* **Directions**
Retype each record exactly.

=== Begin Enclosure ===

Approximate values from a learned model:

When CoLaO3 [Pnma, no. 62] (300 K) is calculated with ML-r2SCAN+U, the median lifetime (heat carriers) is 8 ps.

Zn3Pt2Ca3 in P-62m | ML-r2SCAN | DOS at EF with SOC 0.459 per eV per atom
ordered Hf0.75Zr0.25Ta2Zn in P63/mmc | ML-r2SCAN | DOS at EF with SOC 0.88 per eV per atom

Learned estimates of DFT results for possibly hypothetical materials.

compound; space group; method; plasma frequency [eV]
Zn5FeCo10Pt27; R-3m; ML-DFT (r2SCAN); 4.09
ScZrC; P-6m2; ML-DFT (r2SCAN); 2.91
Cs3Ag2CuF9; P-3m1; ML-DFT (r2SCAN); 1.28
Ba5ZrRu2PtO13; I4/mmm; ML-DFT (r2SCAN); 1.72
TaNb2O6; P42/mnm; ML-DFT (r2SCAN); 2.24
Sc5Ag; C2/m; ML-DFT (r2SCAN); 2.38
La7Zn3Co5Ge5; P4_2/nmc; ML-DFT (r2SCAN); 1.57
Y2CuZnGa2; P3m1; ML-DFT (r2SCAN); 3.67
Sc3CoTc; C2/m; ML-DFT (r2SCAN); 2.37
Ti2TaSi; Cmcm; ML-DFT (r2SCAN); 3.21
TaCo2B; P-4; ML-DFT (r2SCAN); 1.14
VSb2Fe9; Cm; ML-DFT (r2SCAN); 3.19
Compound  Space group  Functional  in-plane electron effective mass m*ab [m₀]
Ba2IBrF2  P4mm  ML-r2SCAN+rVV10  0.46
strontium cobalt tantalum oxide Sr3CoTa2O9  P-3m1  ML-r2SCAN+U  0.81
YCrTeO6  P-31c  ML-r2SCAN+U  1.02
cesium gadolinium yttrium sulfide Cs2GdYS4  P-3m1  ML-r2SCAN+rVV10  0.54
LuSVO6  P-31c  ML-r2SCAN+U  5.0
potassium technetium oxide KTcO4  I41/a  ML-r²SCAN  2.81
cesium chromium gallium bromide Cs2CrGaBr6  R-3  ML-r2SCAN+rVV10  1.39
Ba2SbF  R-3m  ML-r2SCAN+rVV10  0.42
CoTiTeO6  P312  ML-r2SCAN+U  0.80
PbBi(CO3)F2  P63/m  ML-r2SCAN+U  1.52
CoInSeO6  P312  ML-r2SCAN+U  0.39
SrCa6O(AsO4)4  R-3m  ML-r²SCAN  0.49
strontium gallium niobium oxide Sr2GaNbO6  I4/m  ML-r2SCAN+U  2.45
CsIn4As3S2  P-4m2  ML-r2SCAN+rVV10  0.091
potassium sodium manganese chloride K3NaMnCl6  R-3c  ML-r2SCAN+U+rVV10  18.9
RbNaTl2Br8  R-3m  ML-r2SCAN+rVV10  0.53
Si11As4  P63/m  ML-r²SCAN  0.42
barium copper scandium oxide Ba2Cu3ScO6  P4/mmm  ML-r²SCAN  0.79
ordered MgTe0.5S0.5  P63/mmc  ML-r2SCAN+rVV10  0.31
Cs2PaI5F  P63  ML-r2SCAN+rVV10  20.9
cesium aluminum sulfide CsAlS2  R-3c  ML-r2SCAN+rVV10  0.72
manganese platinum molybdenum oxide MnPtMoO6  P42nm  ML-r2SCAN+U  1.36
BaCaCl4F16  I-4  ML-r2SCAN+rVV10  4.0
Ag3Sc3HfSe8  R-3m  ML-r²SCAN  0.82
radium titanium tantalum oxide Ra7Ti2Ta4O21  R-3m  ML-r²SCAN  1.47
(H5O2)2(TeO4)  P-421c  ML-r2SCAN+rVV10  0.74
Zr(HVO3)2  P-3m1  ML-r2SCAN+rVV10  1.20
niobium vanadium oxide Nb9VO25  I-4  ML-r²SCAN  2.86
LaGeSbO6  P312  ML-r²SCAN  0.48
Ba2CrPdW2Se6O6  P-3m1  ML-r²SCAN  1.56
Mg2SiO3H2  I4/m  ML-r²SCAN  0.57
calcium nitride CaN  P-62m  ML-r2SCAN+rVV10  2.53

=== End Enclosure ===

* **Response area**
Approximate values from a learned model:

When CoLaO3 [Pnma, no. 62] (300 K) is calculated with ML-r2SCAN+U, the median lifetime (heat carriers) is 8 ps.

Zn3Pt2Ca3 in P-62m | ML-r2SCAN | DOS at EF with SOC 0.459 per eV per atom
ordered Hf0.75Zr0.25Ta2Zn in P63/mmc | ML-r2SCAN | DOS at EF with SOC 0.88 per eV per atom

Learned estimates of DFT results for possibly hypothetical materials.

compound; space group; method; plasma frequency [eV]
Zn5FeCo10Pt27; R-3m; ML-DFT (r2SCAN); 4.09
ScZrC; P-6m2; ML-DFT (r2SCAN); 2.91
Cs3Ag2CuF9; P-3m1; ML-DFT (r2SCAN); 1.28
Ba5ZrRu2PtO13; I4/mmm; ML-DFT (r2SCAN); 1.72
TaNb2O6; P42/mnm; ML-DFT (r2SCAN); 2.24
Sc5Ag; C2/m; ML-DFT (r2SCAN); 2.38
La7Zn3Co5Ge5; P4_2/nmc; ML-DFT (r2SCAN); 1.57
Y2CuZnGa2; P3m1; ML-DFT (r2SCAN); 3.67
Sc3CoTc; C2/m; ML-DFT (r2SCAN); 2.37
Ti2TaSi; Cmcm; ML-DFT (r2SCAN); 3.21
TaCo2B; P-4; ML-DFT (r2SCAN); 1.14
VSb2Fe9; Cm; ML-DFT (r2SCAN); 3.19
Compound  Space group  Functional  in-plane electron effective mass m*ab [m₀]
Ba2IBrF2  P4mm  ML-r2SCAN+rVV10  0.46
strontium cobalt tantalum oxide Sr3CoTa2O9  P-3m1  ML-r2SCAN+U  0.81
YCrTeO6  P-31c  ML-r2SCAN+U  1.02
cesium gadolinium yttrium sulfide Cs2GdYS4  P-3m1  ML-r2SCAN+rVV10  0.54
LuSVO6  P-31c  ML-r2SCAN+U  5.0
potassium technetium oxide KTcO4  I41/a  ML-r²SCAN  2.81
cesium chromium gallium bromide Cs2CrGaBr6  R-3  ML-r2SCAN+rVV10  1.39
Ba2SbF  R-3m  ML-r2SCAN+rVV10  0.42
CoTiTeO6  P312  ML-r2SCAN+U  0.80
PbBi(CO3)F2  P63/m  ML-r2SCAN+U  1.52
CoInSeO6  P312  ML-r2SCAN+U  0.39
SrCa6O(AsO4)4  R-3m  ML-r²SCAN  0.49
strontium gallium niobium oxide Sr2GaNbO6  I4/m  ML-r2SCAN+U  2.45
CsIn4As3S2  P-4m2  ML-r2SCAN+rVV10  0.091
potassium sodium manganese chloride K3NaMnCl6  R-3c  ML-r2SCAN+U+rVV10  18.9
RbNaTl2Br8  R-3m  ML-r2SCAN+rVV10  0.53
Si11As4  P63/m  ML-r²SCAN  0.42
barium copper scandium oxide Ba2Cu3ScO6  P4/mmm  ML-r²SCAN  0.79
ordered MgTe0.5S0.5  P63/mmc  ML-r2SCAN+rVV10  0.31
Cs2PaI5F  P63  ML-r2SCAN+rVV10  20.9
cesium aluminum sulfide CsAlS2  R-3c  ML-r2SCAN+rVV10  0.72
manganese platinum molybdenum oxide MnPtMoO6  P42nm  ML-r2SCAN+U  1.36
BaCaCl4F16  I-4  ML-r2SCAN+rVV10  4.0
Ag3Sc3HfSe8  R-3m  ML-r²SCAN  0.82
radium titanium tantalum oxide Ra7Ti2Ta4O21  R-3m  ML-r²SCAN  1.47
(H5O2)2(TeO4)  P-421c  ML-r2SCAN+rVV10  0.74
Zr(HVO3)2  P-3m1  ML-r2SCAN+rVV10  1.20
niobium vanadium oxide Nb9VO25  I-4  ML-r²SCAN  2.86
LaGeSbO6  P312  ML-r²SCAN  0.48
Ba2CrPdW2Se6O6  P-3m1  ML-r²SCAN  1.56
Mg2SiO3H2  I4/m  ML-r²SCAN  0.57
calcium nitride CaN  P-62m  ML-r2SCAN+rVV10  2.53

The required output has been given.